**Exercise details**
For this exercise, copy out each line of the material below that includes "doubtful".

**Source material**
- Opening Delimiter -

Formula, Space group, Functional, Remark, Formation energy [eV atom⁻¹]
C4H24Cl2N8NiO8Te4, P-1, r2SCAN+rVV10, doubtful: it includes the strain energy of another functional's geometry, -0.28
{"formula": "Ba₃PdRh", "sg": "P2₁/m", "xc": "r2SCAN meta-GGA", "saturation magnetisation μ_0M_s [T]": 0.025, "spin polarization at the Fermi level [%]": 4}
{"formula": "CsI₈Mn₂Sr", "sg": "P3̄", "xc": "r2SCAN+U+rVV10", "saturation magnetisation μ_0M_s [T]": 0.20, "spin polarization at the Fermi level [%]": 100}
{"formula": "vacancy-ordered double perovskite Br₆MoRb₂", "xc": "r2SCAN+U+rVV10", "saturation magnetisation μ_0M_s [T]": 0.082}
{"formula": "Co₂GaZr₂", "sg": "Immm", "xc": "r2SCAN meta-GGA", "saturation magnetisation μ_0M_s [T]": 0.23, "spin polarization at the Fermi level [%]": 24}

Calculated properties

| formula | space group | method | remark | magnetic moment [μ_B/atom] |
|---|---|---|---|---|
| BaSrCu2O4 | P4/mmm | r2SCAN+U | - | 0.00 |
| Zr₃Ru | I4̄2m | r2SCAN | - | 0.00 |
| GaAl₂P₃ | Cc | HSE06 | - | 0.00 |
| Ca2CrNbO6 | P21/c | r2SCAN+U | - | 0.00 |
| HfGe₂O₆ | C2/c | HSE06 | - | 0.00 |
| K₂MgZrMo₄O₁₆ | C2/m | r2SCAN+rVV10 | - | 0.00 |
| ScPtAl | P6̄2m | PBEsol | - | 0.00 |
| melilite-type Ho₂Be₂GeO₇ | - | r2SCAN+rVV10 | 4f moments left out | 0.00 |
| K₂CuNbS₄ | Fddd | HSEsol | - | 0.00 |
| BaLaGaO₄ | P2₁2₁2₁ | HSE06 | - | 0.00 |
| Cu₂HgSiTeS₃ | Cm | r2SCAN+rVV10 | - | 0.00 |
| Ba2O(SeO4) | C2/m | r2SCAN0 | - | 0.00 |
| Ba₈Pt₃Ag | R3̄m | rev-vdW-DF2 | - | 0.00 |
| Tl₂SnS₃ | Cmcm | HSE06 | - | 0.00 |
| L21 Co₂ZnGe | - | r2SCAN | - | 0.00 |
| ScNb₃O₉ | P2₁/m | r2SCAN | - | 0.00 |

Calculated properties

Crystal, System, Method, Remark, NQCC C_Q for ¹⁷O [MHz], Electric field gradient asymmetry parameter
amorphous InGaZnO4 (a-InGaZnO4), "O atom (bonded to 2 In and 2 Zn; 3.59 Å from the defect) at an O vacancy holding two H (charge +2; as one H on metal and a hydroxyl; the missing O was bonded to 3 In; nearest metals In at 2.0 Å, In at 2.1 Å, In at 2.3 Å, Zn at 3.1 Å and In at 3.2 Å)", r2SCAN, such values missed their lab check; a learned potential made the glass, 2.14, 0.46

- Closing Delimiter -
- Opening Delimiter -

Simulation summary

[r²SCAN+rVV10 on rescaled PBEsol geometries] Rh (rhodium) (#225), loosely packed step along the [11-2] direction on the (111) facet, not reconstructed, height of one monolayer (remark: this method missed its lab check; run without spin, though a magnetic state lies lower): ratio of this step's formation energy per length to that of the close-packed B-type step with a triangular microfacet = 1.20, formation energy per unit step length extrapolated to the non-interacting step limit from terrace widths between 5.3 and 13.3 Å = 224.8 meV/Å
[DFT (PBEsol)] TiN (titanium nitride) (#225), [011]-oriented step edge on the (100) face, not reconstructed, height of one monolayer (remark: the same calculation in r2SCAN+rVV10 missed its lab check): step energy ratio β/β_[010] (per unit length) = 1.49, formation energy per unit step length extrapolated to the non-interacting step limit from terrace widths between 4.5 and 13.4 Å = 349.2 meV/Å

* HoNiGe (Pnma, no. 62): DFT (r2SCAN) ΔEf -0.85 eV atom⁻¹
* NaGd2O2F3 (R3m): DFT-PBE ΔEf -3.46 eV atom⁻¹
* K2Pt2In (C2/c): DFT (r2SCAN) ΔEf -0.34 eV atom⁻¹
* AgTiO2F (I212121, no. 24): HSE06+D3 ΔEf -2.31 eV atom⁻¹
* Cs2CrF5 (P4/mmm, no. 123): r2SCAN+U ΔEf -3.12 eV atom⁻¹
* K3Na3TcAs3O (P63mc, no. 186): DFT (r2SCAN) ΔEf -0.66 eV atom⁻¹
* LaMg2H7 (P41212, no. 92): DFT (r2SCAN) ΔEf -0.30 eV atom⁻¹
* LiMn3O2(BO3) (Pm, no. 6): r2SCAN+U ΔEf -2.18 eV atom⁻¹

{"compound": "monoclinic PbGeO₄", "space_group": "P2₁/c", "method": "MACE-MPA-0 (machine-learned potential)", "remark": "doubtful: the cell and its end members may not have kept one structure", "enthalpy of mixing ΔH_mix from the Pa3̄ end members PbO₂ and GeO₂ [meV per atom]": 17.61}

- Closing Delimiter -

**Answer for this exercise**
C4H24Cl2N8NiO8Te4, P-1, r2SCAN+rVV10, doubtful: it includes the strain energy of another functional's geometry, -0.28
{"compound": "monoclinic PbGeO₄", "space_group": "P2₁/c", "method": "MACE-MPA-0 (machine-learned potential)", "remark": "doubtful: the cell and its end members may not have kept one structure", "enthalpy of mixing ΔH_mix from the Pa3̄ end members PbO₂ and GeO₂ [meV per atom]": 17.61}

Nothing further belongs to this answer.